= Exercise goal =
Output only the lines below that start at the line containing "ω_p 3.88 eV" and end at the line containing "Output of a", with both ends kept.

= Extracted data =
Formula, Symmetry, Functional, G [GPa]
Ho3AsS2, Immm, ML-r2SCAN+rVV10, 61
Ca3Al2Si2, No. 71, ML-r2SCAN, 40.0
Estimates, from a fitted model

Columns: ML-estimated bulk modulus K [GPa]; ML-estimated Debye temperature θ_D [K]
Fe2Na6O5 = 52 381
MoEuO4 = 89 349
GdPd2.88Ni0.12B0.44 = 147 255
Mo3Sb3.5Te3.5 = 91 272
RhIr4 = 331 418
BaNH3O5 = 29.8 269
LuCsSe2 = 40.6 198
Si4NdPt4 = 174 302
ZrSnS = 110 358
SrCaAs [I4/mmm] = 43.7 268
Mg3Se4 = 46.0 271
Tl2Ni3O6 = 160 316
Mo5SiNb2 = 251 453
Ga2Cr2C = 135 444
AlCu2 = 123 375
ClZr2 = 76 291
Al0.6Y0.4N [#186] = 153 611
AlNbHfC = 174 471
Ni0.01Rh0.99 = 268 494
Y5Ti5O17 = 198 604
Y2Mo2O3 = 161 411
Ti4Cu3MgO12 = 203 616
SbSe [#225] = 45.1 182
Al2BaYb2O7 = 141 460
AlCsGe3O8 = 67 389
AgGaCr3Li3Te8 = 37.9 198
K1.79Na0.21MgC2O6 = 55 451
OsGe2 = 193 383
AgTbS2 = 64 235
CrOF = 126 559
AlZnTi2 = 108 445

---

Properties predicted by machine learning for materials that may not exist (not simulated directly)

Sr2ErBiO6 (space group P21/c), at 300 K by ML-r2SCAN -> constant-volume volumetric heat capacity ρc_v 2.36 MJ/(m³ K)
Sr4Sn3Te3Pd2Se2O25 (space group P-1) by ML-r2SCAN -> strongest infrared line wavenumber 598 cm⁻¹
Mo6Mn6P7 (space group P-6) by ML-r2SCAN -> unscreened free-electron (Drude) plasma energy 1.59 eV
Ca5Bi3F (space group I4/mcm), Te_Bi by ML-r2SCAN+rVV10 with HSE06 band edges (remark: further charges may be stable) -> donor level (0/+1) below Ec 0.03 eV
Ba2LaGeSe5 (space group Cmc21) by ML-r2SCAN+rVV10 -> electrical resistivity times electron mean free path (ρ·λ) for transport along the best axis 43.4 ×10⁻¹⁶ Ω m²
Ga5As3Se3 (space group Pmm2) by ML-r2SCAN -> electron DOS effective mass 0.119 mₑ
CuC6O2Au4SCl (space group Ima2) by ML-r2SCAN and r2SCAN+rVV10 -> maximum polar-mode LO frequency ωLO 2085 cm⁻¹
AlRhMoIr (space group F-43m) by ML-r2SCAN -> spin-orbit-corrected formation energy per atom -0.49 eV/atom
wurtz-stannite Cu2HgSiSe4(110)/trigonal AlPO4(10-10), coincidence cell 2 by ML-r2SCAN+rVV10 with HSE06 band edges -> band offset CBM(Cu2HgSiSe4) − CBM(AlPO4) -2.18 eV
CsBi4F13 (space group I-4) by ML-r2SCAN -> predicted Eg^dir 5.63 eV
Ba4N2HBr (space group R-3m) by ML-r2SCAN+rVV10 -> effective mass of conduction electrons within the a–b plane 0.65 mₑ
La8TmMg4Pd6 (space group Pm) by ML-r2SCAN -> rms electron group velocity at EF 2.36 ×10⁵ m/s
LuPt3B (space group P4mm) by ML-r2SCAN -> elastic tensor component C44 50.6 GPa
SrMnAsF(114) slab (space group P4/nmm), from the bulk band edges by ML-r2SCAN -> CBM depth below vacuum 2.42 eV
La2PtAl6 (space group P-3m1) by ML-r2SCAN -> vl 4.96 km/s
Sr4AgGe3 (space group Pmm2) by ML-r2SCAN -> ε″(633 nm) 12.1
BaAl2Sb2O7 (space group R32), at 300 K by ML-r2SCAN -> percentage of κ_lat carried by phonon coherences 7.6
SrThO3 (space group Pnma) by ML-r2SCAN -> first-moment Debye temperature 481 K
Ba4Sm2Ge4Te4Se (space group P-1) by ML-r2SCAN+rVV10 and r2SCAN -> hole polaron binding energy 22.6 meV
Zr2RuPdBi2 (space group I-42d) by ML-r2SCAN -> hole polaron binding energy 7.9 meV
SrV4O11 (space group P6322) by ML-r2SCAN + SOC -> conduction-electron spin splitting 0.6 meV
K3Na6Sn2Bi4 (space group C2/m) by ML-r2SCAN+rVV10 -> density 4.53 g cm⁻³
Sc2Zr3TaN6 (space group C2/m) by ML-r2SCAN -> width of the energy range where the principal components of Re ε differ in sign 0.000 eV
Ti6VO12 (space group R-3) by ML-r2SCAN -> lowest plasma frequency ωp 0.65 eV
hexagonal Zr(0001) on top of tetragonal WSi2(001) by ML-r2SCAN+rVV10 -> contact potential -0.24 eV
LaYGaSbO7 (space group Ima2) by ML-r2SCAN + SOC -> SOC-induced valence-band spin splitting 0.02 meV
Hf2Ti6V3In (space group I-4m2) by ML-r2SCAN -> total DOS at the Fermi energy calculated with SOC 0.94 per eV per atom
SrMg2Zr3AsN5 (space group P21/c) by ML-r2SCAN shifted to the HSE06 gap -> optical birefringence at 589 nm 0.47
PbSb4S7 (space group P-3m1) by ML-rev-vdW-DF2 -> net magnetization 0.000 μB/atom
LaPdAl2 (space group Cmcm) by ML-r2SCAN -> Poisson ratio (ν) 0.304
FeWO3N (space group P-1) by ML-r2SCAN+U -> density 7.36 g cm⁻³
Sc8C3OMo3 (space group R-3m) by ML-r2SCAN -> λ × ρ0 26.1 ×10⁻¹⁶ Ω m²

...

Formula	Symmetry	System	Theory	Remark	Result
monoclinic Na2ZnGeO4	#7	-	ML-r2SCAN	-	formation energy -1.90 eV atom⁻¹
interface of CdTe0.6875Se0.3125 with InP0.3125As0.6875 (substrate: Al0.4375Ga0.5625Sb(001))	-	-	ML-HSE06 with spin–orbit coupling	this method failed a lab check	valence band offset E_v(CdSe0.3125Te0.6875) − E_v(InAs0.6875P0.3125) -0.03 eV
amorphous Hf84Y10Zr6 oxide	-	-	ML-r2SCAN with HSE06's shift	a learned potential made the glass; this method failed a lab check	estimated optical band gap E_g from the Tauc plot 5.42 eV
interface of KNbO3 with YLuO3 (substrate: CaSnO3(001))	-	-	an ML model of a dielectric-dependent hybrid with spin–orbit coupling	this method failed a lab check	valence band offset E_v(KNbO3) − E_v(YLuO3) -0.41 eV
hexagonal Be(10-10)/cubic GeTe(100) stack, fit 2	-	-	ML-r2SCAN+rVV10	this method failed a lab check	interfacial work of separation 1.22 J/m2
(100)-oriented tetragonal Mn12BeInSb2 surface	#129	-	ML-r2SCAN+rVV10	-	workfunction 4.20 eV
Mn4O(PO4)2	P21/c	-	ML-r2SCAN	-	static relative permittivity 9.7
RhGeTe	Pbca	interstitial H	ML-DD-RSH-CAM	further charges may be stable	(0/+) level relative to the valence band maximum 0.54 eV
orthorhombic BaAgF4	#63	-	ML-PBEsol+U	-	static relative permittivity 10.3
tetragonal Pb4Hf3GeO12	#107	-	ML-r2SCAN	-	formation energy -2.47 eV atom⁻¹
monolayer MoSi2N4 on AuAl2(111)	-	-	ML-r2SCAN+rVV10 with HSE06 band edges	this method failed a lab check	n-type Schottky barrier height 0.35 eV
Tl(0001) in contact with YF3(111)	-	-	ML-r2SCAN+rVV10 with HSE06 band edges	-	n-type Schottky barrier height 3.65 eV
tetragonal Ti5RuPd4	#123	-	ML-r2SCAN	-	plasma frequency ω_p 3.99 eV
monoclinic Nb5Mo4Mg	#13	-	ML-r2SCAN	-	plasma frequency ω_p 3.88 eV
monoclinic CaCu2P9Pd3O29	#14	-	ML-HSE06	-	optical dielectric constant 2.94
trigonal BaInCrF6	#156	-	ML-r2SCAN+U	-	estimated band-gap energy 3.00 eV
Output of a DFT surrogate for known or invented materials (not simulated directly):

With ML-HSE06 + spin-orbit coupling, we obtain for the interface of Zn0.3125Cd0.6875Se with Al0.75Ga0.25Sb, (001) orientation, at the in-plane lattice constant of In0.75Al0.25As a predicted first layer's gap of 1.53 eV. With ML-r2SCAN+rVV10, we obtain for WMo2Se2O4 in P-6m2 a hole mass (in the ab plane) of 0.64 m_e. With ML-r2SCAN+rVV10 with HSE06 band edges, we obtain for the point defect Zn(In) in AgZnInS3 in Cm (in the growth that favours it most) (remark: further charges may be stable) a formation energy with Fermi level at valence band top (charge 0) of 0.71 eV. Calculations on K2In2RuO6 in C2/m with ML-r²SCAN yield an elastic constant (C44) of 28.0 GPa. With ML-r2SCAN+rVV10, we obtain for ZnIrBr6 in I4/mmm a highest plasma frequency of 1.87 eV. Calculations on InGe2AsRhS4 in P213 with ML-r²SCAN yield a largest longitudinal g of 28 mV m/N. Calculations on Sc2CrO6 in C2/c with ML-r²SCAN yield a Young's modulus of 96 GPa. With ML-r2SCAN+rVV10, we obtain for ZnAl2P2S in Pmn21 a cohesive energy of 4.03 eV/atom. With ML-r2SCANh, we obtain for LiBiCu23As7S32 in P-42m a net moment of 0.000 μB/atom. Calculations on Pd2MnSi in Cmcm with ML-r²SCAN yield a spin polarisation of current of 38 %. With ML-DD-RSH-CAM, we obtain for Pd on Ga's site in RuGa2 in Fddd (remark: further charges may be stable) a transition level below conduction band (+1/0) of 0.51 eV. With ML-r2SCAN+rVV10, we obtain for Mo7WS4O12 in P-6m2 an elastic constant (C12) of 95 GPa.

= The completed task =
monoclinic Nb5Mo4Mg	#13	-	ML-r2SCAN	-	plasma frequency ω_p 3.88 eV
monoclinic CaCu2P9Pd3O29	#14	-	ML-HSE06	-	optical dielectric constant 2.94
trigonal BaInCrF6	#156	-	ML-r2SCAN+U	-	estimated band-gap energy 3.00 eV
Output of a DFT surrogate for known or invented materials (not simulated directly):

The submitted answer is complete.